THE PROBLEM: Your answer is a copy of every line in the records where "Pbam" appears.

[Stored items]
□ □ □ □ □
BN (boron nitride) (P63mc, #186), B-site Hf (Hf_B), growth conditions most conducive to defect formation / ML-r2SCAN with HSE06 band edges (remark: further charges may be stable) / defect formation enthalpy with the Fermi energy at midgap 5.84 eV
V2Pd3Se8 (Pbam, #55), Se interstitial (Se_i), growth conditions most conducive to defect formation / ML-r2SCAN with HSE06 band edges (remark: further charges may be stable) / defect formation enthalpy with the Fermi energy at midgap 1.23 eV
Ba2Ta2O7 (C2/m, #12), O-site Cl (Cl_O), growth conditions most conducive to defect formation / ML-r2SCAN with HSE06 band edges (remark: further charges may be stable) / defect formation enthalpy with the Fermi energy at midgap 0.74 eV
GeNb2O6 (C2/c, #15), Nb-site Os (Os_Nb) / an ML model of the study of a defect (r2SCAN, against HSE06's band edges) (remark: further charges may be stable) / E_form (mid-gap Fermi level, growth conditions favoring the defect) 1.00 eV
Al2GeSb2 (Pmm2), interstitial Al / an ML model of the study of a defect (r2SCAN+rVV10, against HSE06's band edges) (remark: further charges may be stable) / E_form (mid-gap Fermi level, growth conditions favoring the defect) 2.42 eV
Al2GeTe (I-42d, #122), Ge interstitial (Ge_i), growth conditions most conducive to defect formation / ML-r2SCAN+rVV10 with HSE06 band edges (remark: further charges may be stable) / defect formation enthalpy with the Fermi energy at midgap 2.97 eV
ScAl3C3 (P63/mmc, #194), interstitial H (H_i), growth conditions most conducive to defect formation / ML-r2SCAN with HSE06 band edges (remark: further charges may be stable) / defect formation enthalpy with the Fermi energy at midgap 1.00 eV
HgAl2Se2 (P-6m2, #187), Se interstitial (Se_i), growth conditions most conducive to defect formation / ML-r2SCAN+rVV10 with HSE06 band edges (remark: further charges may be stable) / defect formation enthalpy with the Fermi energy at midgap 1.65 eV
chalcopyrite BeGeP2, Ge-site Sb (Sb_Ge), growth conditions most conducive to defect formation / ML-r2SCAN with HSE06 band edges (remark: further charges may be stable) / defect formation enthalpy with the Fermi energy at midgap 1.13 eV
Mg4Bi2O (I4/mmm, #139), Mg-site Cu (Cu_Mg) / an ML model of the study of a defect (r2SCAN+rVV10, against HSE06's band edges) (remark: further charges may be stable) / E_form (mid-gap Fermi level, growth conditions favoring the defect) 0.77 eV
CaSi2O5 (Pbam, #55), O-site Cl (Cl_O), growth conditions most conducive to defect formation / ML-r2SCAN with HSE06 band edges (remark: further charges may be stable) / defect formation enthalpy with the Fermi energy at midgap 2.98 eV
TiS2 (titanium(IV) sulfide) (P-3m1, #164), S-site Se (Se_S), growth conditions most conducive to defect formation / ML-r2SCAN+rVV10 with HSE06 band edges (remark: further charges may be stable) / defect formation enthalpy with the Fermi energy at midgap 0.22 eV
□ □ □ □ □
PROBLEM SOLUTION:
V2Pd3Se8 (Pbam, #55), Se interstitial (Se_i), growth conditions most conducive to defect formation / ML-r2SCAN with HSE06 band edges (remark: further charges may be stable) / defect formation enthalpy with the Fermi energy at midgap 1.23 eV
CaSi2O5 (Pbam, #55), O-site Cl (Cl_O), growth conditions most conducive to defect formation / ML-r2SCAN with HSE06 band edges (remark: further charges may be stable) / defect formation enthalpy with the Fermi energy at midgap 2.98 eV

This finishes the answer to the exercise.